* Exercise goal: The answer must be one number: the count of lines in the data below that include "from".

* Data for the task:
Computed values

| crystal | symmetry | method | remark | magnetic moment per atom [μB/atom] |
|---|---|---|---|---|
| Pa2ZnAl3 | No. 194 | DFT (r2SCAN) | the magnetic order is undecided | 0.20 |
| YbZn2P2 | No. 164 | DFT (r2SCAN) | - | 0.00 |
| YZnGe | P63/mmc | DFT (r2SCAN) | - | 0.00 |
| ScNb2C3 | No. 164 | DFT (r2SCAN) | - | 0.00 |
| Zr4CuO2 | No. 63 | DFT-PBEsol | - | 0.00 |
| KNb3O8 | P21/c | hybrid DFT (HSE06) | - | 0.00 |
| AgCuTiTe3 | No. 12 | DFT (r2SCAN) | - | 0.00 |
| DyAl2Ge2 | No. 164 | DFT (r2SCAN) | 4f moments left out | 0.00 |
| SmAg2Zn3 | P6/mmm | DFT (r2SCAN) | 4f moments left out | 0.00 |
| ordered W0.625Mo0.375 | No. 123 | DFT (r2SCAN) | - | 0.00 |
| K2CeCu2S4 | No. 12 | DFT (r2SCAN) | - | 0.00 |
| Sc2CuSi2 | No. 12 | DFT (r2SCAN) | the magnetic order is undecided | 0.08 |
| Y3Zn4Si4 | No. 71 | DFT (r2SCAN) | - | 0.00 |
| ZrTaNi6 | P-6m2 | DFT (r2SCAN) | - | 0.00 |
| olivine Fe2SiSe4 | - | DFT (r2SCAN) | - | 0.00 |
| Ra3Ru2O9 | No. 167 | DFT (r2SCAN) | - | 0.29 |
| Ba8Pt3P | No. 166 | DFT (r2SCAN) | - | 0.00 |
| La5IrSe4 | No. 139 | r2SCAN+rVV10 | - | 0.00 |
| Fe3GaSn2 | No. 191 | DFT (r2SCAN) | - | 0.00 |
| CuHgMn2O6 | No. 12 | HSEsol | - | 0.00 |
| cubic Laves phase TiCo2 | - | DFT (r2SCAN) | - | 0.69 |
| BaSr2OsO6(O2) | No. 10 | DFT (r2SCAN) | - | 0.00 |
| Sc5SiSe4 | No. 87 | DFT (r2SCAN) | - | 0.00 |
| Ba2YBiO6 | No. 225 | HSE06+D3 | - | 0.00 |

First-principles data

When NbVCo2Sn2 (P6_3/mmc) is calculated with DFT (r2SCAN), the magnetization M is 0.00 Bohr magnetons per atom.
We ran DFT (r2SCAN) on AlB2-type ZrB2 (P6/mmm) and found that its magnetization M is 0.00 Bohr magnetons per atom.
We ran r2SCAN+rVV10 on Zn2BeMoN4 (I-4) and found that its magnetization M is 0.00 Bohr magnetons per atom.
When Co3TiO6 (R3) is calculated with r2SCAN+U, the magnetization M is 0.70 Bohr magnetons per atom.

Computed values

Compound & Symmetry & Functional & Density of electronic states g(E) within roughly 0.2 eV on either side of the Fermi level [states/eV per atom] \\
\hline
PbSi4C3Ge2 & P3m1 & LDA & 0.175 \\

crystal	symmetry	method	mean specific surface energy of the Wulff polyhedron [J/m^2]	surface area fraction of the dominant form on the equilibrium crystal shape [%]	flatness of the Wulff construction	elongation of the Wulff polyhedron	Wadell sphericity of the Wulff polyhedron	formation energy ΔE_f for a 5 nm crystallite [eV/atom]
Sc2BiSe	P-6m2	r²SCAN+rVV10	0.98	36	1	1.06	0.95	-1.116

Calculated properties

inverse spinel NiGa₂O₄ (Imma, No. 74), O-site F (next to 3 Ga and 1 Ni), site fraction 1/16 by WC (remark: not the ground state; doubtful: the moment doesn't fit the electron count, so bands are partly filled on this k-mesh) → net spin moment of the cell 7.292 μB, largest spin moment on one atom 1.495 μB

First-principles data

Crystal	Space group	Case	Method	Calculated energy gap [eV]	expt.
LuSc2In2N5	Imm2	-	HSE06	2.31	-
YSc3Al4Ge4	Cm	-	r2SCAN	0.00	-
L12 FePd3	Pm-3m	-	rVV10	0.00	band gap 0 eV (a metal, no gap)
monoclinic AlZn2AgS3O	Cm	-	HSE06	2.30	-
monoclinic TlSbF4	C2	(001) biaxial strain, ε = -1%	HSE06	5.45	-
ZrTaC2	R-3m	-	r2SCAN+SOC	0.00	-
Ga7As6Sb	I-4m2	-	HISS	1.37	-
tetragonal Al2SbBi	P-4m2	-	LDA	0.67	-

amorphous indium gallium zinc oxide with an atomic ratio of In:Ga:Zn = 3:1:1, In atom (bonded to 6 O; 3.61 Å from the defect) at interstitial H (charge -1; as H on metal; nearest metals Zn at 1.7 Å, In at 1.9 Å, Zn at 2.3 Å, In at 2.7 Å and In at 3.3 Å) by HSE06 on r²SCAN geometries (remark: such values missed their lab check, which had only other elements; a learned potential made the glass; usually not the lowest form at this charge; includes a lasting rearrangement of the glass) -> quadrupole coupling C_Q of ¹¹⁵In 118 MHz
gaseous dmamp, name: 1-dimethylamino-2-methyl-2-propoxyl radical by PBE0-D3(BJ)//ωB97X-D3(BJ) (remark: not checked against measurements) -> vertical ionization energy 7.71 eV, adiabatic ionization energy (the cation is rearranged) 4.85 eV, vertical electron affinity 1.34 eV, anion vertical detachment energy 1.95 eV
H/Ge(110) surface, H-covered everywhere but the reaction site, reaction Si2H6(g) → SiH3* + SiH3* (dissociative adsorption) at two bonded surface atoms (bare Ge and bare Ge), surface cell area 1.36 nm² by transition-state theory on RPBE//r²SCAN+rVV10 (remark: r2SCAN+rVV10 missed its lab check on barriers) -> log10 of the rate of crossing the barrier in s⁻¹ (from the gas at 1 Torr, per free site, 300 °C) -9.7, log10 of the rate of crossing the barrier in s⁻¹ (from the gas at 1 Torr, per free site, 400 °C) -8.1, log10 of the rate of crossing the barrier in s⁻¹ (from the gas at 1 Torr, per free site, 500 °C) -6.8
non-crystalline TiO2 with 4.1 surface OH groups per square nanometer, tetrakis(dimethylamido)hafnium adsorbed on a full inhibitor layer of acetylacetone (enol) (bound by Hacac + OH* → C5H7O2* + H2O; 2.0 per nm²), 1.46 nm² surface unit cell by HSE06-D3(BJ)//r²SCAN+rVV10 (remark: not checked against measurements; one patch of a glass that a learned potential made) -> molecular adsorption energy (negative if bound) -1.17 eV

* Response for this exercise: 2